> **Assigned task**
Write out the full listing exactly as it appears below.

> **Data below**

|---|

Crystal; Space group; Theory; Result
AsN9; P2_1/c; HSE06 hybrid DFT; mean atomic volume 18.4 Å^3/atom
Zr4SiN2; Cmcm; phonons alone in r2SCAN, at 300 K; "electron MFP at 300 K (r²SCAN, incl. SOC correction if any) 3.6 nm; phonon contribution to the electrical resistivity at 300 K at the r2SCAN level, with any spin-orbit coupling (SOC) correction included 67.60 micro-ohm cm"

|---|

> **Task response**
Crystal; Space group; Theory; Result
AsN9; P2_1/c; HSE06 hybrid DFT; mean atomic volume 18.4 Å^3/atom
Zr4SiN2; Cmcm; phonons alone in r2SCAN, at 300 K; "electron MFP at 300 K (r²SCAN, incl. SOC correction if any) 3.6 nm; phonon contribution to the electrical resistivity at 300 K at the r2SCAN level, with any spin-orbit coupling (SOC) correction included 67.60 micro-ohm cm"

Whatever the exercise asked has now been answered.